[PROBLEM DESCRIPTION]
Please state how many lines in the records below contain the word "extinction", giving only the number.
● ● ● ● ● ● ●
Simulation summary

SrPbTeO6 (P312, #149) | DFT (PBEsol) | lowest optical phonon at the zone centre (negative if imaginary): 86.41 cm⁻¹ | mean electronic relative permittivity: 3.946 | long-wavelength refractive index (mean over directions): 1.986
Cu6Sn (R-3m) | PET-MAD-S 1.6 (machine-learned potential) | volume: 13.0 Å³/atom
SrCaMg2Zn2Ge4 (C222), +1% uniaxial strain along [001] | PET-OMAD-S (machine-learned potential) | volume: 20.7 Å³/atom
C6Cl4S6Os2 (C2/m), at 2 GPa | r2SCAN+rVV10 | volume: 23.2 Å³/atom
GaAl5P5As (P3m1, #156), -1.2% (0001) biaxial strain | DFT (r2SCAN) | volume: 20.5 Å³/atom
CaMnF6 (R-3, #148) | RPA@r2SCAN | energy of formation: -3.09 eV/atom
BeZn3Se4 (P-43m), +3% uniaxial strain along [001] | MS-B86bl | volume: 21.9 Å³/atom
MnCdAl2 (I4/mmm, #139) | DFT (PBEsol) (remark: not the ground state) | density: 6.136 g/cm³ | mean distance to the nearest neighbour: 2.738 Å | lattice constant a: 3.872 Å
Ti2HfMoC4 (C2/m, #12), +1.5% (001) biaxial strain | DFT (r2SCAN) | lattice constant a: 10.48 Å | lattice constant b: 3.167 Å | lattice constant c: 5.364 Å | density: 7.926 g/cm³ | mean distance to the nearest neighbour: 2.177 Å | shortest distance from Mo to its first shell of neighbours: 2.192 Å
CoCu4In3 (P3m1, #156) | DFT (PBEsol) | volume: 16.0 Å³/atom
FeZn13 (C2/m, #12), (001) biaxial strain, ε∥ = +2.4%, ε⊥ = 0 | DFT (PBEsol) (remark: doubtful) | energy relative to the unstrained cell: 11.20 meV/atom
Ca2NbBiO6 (R3) | MACE-MPA-0 (machine-learned potential) | elastic constant C44: 36.67 GPa | Poisson's ratio (Hill average): 0.311 | longitudinal speed of sound in a polycrystal: 5.198 km/s | transverse speed of sound in a polycrystal: 2.724 km/s | elastic Debye temperature: 368.6 K
SrNb6O16 (Amm2) | DFT (LDA) (remark: doubtful: it includes the strain energy of another functional's geometry) | energy of formation: -2.97 eV/atom
La2Pt3Cd3 (Amm2) | MACE-MPA-0 (machine-learned potential) | energy of formation: -0.63 eV/atom
SrBi2S4 (R-3m, #166) | MACE-MPA-0+D3(BJ) (machine-learned potential) | energy relative to the R3m structure: -177.3 meV/atom
YLi2Sn2 (P4/nmm, #129) | hybrid DFT (HSE06) | volume: 21.6 Å³/atom
RuCo6Ni2 (Immm, #71) | MACE-MPA-0 (machine-learned potential) | lowest optical phonon at the zone centre (negative if imaginary): 100.4 cm⁻¹
Ba2GeS3 (C2/c, #15) | hybrid DFT (HSE06) | onset of strong absorption (10 per μm): 3.513 eV | reflectance at 589 nm: 19.60 % | refractive index at 589 nm: 2.589 | extinction coefficient at 589 nm: 0.000 | extinction coefficient at 193 nm: 1.270
MgSnSeTe (P3m1, #156) | SCAN (remark: doubtful: it includes the strain energy of another functional's geometry) | energy of formation: -0.57 eV/atom
Ti4FeAu3 (P4/mmm, #123), -0.75% (110) biaxial strain | TM | density of states within about 0.2 eV of the Fermi level: 1.118 states/eV per atom
ZrAu2Al (P6_3/mmc, #194), -0.8% (0001) biaxial strain | DFT (LDA) | density of states within about 0.2 eV of the Fermi level: 0.522 states/eV per atom | energy relative to the unstrained cell: 2.001 meV/atom | mean in-plane stress, positive in tension: -2.250 GPa
Co2Rh3NiAl6 (Pm, #6) | PET-OMat-S (machine-learned potential) | energy of formation: -0.83 eV/atom
K2NaHfOF5 (I4mm, #107) | DFT (PBEsol) | calculated band gap: 4.75 eV
CsRb3Pd2H8 (P-4), at 4 GPa | HLE17 | mean electron mass: 1.20 m_e
TaNbRe4Mo2 (P-4m2, #115) | PET-OMat-S (machine-learned potential) | volume: 15.9 Å³/atom
V3Si2C2N3 (R3m, #160) | DFT (r2SCAN) (remark: doubtful) | net moment: 0.27 μB/atom
AgSbO2 (R-3m, #166) | MS0 | volume: 15.5 Å³/atom
ordered In0.75Al0.25P (R-3m, #166), uniaxial strain ∥ [0001]: +1.5% | DFT (r2SCAN) | lattice constant a: 3.791 Å | lattice constant c: 37.95 Å | density: 5.224 g/cm³ | mean distance to the nearest neighbour: 2.673 Å | shortest distance from P to its first shell of neighbours: 2.576 Å | longest distance from P to its first shell of neighbours: 2.770 Å
Co2Cu (P2/m, #10) | MACE-MPA-0 (machine-learned potential) | shear modulus (Hill average): 84.25 GPa | Young's modulus (Hill average): 218.6 GPa | Poisson's ratio (Hill average): 0.298 | longitudinal speed of sound in a polycrystal: 5.725 km/s | transverse speed of sound in a polycrystal: 3.073 km/s | elastic Debye temperature: 455.9 K
MnRu2In3 (P4/mmm, #123), keeping the MnCo2In3 lattice | DFT (r2SCAN) | density of states within about 0.2 eV of the Fermi level: 0.670 states/eV per atom | spin polarisation near the Fermi level: -10.35 % | largest spin moment on one atom: 3.620 μB | orbital moment of the most magnetic element: 0.018 μB
K3TaSe4 (I-42m, #121) | DFT (PBEsol) | elastic constant C33: 18.57 GPa | elastic constant C44: 0.80 GPa | Poisson's ratio (Hill average): 0.448 | longitudinal speed of sound in a polycrystal: 2.379 km/s | transverse speed of sound in a polycrystal: 0.729 km/s | elastic Debye temperature: 71.93 K
W3Se3S2Te (Cm, #8), under +2.25% shear between [100] and [010] | r2SCANh | onset of strong absorption (10 per μm): 2.384 eV | reflectance at 589 nm: 35.75 % | refractive index at 589 nm: 3.974 | extinction coefficient at 589 nm: 0.018 | refractive index at 193 nm: 2.319 | extinction coefficient at 193 nm: 2.473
● ● ● ● ● ● ●
[RESULT OF THE EXERCISE]
2